-- WHAT IS NEEDED --
Could you please output all of the records exactly?

(Collected data)
######
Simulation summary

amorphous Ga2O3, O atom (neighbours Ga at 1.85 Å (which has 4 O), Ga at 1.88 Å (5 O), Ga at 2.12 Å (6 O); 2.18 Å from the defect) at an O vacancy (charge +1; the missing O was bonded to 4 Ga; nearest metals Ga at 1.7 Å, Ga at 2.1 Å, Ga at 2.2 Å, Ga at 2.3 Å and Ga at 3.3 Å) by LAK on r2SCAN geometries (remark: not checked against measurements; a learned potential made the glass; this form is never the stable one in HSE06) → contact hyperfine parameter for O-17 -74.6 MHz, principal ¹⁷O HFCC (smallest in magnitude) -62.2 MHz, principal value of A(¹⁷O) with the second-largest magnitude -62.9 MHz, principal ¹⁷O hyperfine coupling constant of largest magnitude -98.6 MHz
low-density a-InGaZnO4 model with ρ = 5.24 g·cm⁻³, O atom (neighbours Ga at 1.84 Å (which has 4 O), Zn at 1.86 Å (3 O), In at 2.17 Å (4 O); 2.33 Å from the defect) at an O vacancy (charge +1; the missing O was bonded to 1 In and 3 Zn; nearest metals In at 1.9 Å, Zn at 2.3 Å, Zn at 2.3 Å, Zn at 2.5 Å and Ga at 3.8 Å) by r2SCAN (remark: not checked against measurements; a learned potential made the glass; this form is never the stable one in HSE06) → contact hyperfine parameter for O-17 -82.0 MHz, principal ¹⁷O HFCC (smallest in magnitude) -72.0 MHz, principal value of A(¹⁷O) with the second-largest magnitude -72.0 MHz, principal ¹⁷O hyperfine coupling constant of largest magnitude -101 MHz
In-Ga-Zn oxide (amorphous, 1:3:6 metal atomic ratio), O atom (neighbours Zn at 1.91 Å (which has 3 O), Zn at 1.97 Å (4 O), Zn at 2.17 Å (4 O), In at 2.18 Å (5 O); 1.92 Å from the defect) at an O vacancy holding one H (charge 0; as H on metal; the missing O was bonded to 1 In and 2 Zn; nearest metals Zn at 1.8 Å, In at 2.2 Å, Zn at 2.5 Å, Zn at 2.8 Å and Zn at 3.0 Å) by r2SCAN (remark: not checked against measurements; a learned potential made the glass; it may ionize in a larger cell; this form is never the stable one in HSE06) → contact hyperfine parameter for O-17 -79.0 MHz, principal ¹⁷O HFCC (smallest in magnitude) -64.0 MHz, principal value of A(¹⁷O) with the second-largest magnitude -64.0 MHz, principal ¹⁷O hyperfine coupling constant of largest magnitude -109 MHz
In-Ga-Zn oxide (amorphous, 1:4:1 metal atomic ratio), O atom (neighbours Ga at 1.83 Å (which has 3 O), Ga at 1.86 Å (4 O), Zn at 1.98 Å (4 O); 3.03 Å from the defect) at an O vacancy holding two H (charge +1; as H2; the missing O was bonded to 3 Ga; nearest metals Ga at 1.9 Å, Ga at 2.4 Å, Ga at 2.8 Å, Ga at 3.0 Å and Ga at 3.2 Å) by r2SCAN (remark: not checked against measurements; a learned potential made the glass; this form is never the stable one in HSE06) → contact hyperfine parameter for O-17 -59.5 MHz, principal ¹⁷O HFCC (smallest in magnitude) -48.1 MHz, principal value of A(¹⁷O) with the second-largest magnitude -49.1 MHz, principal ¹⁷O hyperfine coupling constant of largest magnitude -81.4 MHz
######
-- ANSWER TO THE EXERCISE --
Simulation summary

amorphous Ga2O3, O atom (neighbours Ga at 1.85 Å (which has 4 O), Ga at 1.88 Å (5 O), Ga at 2.12 Å (6 O); 2.18 Å from the defect) at an O vacancy (charge +1; the missing O was bonded to 4 Ga; nearest metals Ga at 1.7 Å, Ga at 2.1 Å, Ga at 2.2 Å, Ga at 2.3 Å and Ga at 3.3 Å) by LAK on r2SCAN geometries (remark: not checked against measurements; a learned potential made the glass; this form is never the stable one in HSE06) → contact hyperfine parameter for O-17 -74.6 MHz, principal ¹⁷O HFCC (smallest in magnitude) -62.2 MHz, principal value of A(¹⁷O) with the second-largest magnitude -62.9 MHz, principal ¹⁷O hyperfine coupling constant of largest magnitude -98.6 MHz
low-density a-InGaZnO4 model with ρ = 5.24 g·cm⁻³, O atom (neighbours Ga at 1.84 Å (which has 4 O), Zn at 1.86 Å (3 O), In at 2.17 Å (4 O); 2.33 Å from the defect) at an O vacancy (charge +1; the missing O was bonded to 1 In and 3 Zn; nearest metals In at 1.9 Å, Zn at 2.3 Å, Zn at 2.3 Å, Zn at 2.5 Å and Ga at 3.8 Å) by r2SCAN (remark: not checked against measurements; a learned potential made the glass; this form is never the stable one in HSE06) → contact hyperfine parameter for O-17 -82.0 MHz, principal ¹⁷O HFCC (smallest in magnitude) -72.0 MHz, principal value of A(¹⁷O) with the second-largest magnitude -72.0 MHz, principal ¹⁷O hyperfine coupling constant of largest magnitude -101 MHz
In-Ga-Zn oxide (amorphous, 1:3:6 metal atomic ratio), O atom (neighbours Zn at 1.91 Å (which has 3 O), Zn at 1.97 Å (4 O), Zn at 2.17 Å (4 O), In at 2.18 Å (5 O); 1.92 Å from the defect) at an O vacancy holding one H (charge 0; as H on metal; the missing O was bonded to 1 In and 2 Zn; nearest metals Zn at 1.8 Å, In at 2.2 Å, Zn at 2.5 Å, Zn at 2.8 Å and Zn at 3.0 Å) by r2SCAN (remark: not checked against measurements; a learned potential made the glass; it may ionize in a larger cell; this form is never the stable one in HSE06) → contact hyperfine parameter for O-17 -79.0 MHz, principal ¹⁷O HFCC (smallest in magnitude) -64.0 MHz, principal value of A(¹⁷O) with the second-largest magnitude -64.0 MHz, principal ¹⁷O hyperfine coupling constant of largest magnitude -109 MHz
In-Ga-Zn oxide (amorphous, 1:4:1 metal atomic ratio), O atom (neighbours Ga at 1.83 Å (which has 3 O), Ga at 1.86 Å (4 O), Zn at 1.98 Å (4 O); 3.03 Å from the defect) at an O vacancy holding two H (charge +1; as H2; the missing O was bonded to 3 Ga; nearest metals Ga at 1.9 Å, Ga at 2.4 Å, Ga at 2.8 Å, Ga at 3.0 Å and Ga at 3.2 Å) by r2SCAN (remark: not checked against measurements; a learned potential made the glass; this form is never the stable one in HSE06) → contact hyperfine parameter for O-17 -59.5 MHz, principal ¹⁷O HFCC (smallest in magnitude) -48.1 MHz, principal value of A(¹⁷O) with the second-largest magnitude -49.1 MHz, principal ¹⁷O hyperfine coupling constant of largest magnitude -81.4 MHz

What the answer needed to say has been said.